* **YOUR OBJECTIVE**
Only the lines below, from the one with "At the ML-r²SCAN+rVV10 level, a Cmcm" through the one with "At the ML-r²SCAN+rVV10 level, an", are to be written out, exactly.

* **RECORDED INFORMATION**
= Beginning of Section =
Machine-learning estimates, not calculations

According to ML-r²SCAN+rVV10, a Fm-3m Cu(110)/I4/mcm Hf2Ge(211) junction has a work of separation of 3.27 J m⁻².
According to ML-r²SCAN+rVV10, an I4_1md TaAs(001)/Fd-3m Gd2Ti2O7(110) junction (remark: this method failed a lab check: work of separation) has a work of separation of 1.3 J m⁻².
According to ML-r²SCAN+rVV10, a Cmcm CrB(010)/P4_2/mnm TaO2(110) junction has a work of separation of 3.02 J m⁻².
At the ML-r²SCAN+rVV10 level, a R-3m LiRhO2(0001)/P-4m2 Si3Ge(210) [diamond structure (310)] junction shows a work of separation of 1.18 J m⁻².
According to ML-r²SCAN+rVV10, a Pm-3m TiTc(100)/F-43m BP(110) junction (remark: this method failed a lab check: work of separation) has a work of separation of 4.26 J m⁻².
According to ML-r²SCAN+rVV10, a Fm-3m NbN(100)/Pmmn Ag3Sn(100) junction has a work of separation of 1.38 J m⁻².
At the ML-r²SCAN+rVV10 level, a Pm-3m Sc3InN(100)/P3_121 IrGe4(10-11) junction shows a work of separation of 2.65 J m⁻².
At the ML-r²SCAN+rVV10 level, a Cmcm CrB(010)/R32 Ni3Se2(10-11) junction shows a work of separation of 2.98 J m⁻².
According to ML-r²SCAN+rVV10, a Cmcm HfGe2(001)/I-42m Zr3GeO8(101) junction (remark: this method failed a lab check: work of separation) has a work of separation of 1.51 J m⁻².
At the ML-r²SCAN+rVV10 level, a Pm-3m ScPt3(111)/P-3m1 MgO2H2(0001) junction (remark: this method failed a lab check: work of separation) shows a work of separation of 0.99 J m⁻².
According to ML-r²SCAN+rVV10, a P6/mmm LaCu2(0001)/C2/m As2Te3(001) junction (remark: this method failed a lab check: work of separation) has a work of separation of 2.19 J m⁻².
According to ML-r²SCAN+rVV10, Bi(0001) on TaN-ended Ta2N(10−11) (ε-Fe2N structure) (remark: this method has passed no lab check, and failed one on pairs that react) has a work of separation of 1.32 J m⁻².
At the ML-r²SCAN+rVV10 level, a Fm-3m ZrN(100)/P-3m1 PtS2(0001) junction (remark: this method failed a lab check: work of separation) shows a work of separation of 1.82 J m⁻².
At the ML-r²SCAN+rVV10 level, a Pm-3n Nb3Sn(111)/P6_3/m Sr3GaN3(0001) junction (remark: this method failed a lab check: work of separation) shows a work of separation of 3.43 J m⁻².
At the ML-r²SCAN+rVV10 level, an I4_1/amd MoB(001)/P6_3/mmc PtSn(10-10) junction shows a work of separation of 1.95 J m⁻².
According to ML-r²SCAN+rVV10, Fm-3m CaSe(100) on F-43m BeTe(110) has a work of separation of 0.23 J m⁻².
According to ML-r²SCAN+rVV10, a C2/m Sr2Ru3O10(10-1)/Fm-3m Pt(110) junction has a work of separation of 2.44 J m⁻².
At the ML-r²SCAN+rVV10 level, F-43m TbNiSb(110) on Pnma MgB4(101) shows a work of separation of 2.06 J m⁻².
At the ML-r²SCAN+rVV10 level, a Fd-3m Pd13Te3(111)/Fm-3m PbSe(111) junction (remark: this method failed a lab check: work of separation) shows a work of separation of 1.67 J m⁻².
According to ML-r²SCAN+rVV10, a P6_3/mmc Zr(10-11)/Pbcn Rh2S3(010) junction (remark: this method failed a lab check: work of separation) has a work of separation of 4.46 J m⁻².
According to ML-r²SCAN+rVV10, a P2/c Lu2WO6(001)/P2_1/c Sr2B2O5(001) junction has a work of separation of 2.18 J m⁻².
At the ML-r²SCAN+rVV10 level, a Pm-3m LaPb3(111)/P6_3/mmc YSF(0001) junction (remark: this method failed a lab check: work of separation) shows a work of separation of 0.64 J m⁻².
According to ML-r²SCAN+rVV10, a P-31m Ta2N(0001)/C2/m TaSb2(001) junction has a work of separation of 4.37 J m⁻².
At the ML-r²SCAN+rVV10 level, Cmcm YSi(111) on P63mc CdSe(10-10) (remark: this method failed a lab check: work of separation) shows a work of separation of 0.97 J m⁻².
= End of Section =
= Beginning of Section =
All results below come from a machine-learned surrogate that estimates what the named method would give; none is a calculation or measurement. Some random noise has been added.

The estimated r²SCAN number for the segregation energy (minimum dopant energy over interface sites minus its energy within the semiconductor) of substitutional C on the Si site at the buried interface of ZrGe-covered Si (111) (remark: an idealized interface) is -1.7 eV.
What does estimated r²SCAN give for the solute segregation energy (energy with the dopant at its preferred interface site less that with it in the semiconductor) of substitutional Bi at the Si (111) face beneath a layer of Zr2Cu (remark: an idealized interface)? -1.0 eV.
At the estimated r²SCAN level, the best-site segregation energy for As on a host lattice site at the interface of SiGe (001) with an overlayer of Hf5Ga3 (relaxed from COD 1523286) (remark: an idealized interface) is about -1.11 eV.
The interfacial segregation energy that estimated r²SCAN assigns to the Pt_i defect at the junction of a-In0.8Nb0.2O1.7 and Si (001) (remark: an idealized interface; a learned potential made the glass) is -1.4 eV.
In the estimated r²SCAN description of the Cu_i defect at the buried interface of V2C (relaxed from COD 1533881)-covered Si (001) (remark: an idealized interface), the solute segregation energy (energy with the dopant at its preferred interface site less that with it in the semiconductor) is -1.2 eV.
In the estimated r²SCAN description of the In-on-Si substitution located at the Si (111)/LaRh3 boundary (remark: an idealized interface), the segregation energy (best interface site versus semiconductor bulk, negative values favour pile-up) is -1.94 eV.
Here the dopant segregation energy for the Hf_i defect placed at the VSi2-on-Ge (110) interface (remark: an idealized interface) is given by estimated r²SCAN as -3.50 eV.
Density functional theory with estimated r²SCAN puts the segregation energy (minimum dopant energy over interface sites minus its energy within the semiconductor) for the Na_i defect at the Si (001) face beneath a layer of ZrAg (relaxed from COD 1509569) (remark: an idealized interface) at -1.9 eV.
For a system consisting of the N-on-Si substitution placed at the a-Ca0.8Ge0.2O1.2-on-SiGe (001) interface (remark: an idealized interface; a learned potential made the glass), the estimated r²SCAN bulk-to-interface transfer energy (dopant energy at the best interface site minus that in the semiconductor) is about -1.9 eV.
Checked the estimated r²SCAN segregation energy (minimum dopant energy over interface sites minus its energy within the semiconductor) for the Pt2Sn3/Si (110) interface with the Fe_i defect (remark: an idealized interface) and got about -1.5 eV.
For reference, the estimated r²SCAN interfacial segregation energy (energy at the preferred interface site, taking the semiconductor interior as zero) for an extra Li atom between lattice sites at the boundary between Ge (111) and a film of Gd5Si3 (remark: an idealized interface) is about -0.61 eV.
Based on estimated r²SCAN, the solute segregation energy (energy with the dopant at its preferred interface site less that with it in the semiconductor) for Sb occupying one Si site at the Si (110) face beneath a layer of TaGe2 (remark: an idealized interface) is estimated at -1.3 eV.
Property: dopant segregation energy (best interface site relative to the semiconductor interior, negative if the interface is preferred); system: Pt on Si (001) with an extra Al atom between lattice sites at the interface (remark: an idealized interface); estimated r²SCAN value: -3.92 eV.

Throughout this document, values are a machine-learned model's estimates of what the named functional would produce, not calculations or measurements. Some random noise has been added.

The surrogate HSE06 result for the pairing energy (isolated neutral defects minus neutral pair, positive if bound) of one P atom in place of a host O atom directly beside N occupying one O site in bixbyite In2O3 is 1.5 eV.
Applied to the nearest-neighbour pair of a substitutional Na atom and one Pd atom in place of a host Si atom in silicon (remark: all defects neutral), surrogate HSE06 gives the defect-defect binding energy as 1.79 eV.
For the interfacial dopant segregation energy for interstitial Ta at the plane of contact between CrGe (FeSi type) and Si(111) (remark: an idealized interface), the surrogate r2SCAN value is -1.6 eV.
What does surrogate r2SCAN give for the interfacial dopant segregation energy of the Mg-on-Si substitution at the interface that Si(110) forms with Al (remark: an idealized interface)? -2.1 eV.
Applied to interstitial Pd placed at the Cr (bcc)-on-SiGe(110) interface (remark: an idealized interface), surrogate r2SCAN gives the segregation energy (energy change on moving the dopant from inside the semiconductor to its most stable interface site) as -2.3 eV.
= End of Section =
= Beginning of Section =
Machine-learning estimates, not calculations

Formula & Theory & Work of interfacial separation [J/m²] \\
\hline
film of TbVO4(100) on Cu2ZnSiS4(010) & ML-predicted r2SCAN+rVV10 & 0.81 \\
= End of Section =
* **RESPONSE**
At the ML-r²SCAN+rVV10 level, a Cmcm CrB(010)/R32 Ni3Se2(10-11) junction shows a work of separation of 2.98 J m⁻².
According to ML-r²SCAN+rVV10, a Cmcm HfGe2(001)/I-42m Zr3GeO8(101) junction (remark: this method failed a lab check: work of separation) has a work of separation of 1.51 J m⁻².
At the ML-r²SCAN+rVV10 level, a Pm-3m ScPt3(111)/P-3m1 MgO2H2(0001) junction (remark: this method failed a lab check: work of separation) shows a work of separation of 0.99 J m⁻².
According to ML-r²SCAN+rVV10, a P6/mmm LaCu2(0001)/C2/m As2Te3(001) junction (remark: this method failed a lab check: work of separation) has a work of separation of 2.19 J m⁻².
According to ML-r²SCAN+rVV10, Bi(0001) on TaN-ended Ta2N(10−11) (ε-Fe2N structure) (remark: this method has passed no lab check, and failed one on pairs that react) has a work of separation of 1.32 J m⁻².
At the ML-r²SCAN+rVV10 level, a Fm-3m ZrN(100)/P-3m1 PtS2(0001) junction (remark: this method failed a lab check: work of separation) shows a work of separation of 1.82 J m⁻².
At the ML-r²SCAN+rVV10 level, a Pm-3n Nb3Sn(111)/P6_3/m Sr3GaN3(0001) junction (remark: this method failed a lab check: work of separation) shows a work of separation of 3.43 J m⁻².
At the ML-r²SCAN+rVV10 level, an I4_1/amd MoB(001)/P6_3/mmc PtSn(10-10) junction shows a work of separation of 1.95 J m⁻².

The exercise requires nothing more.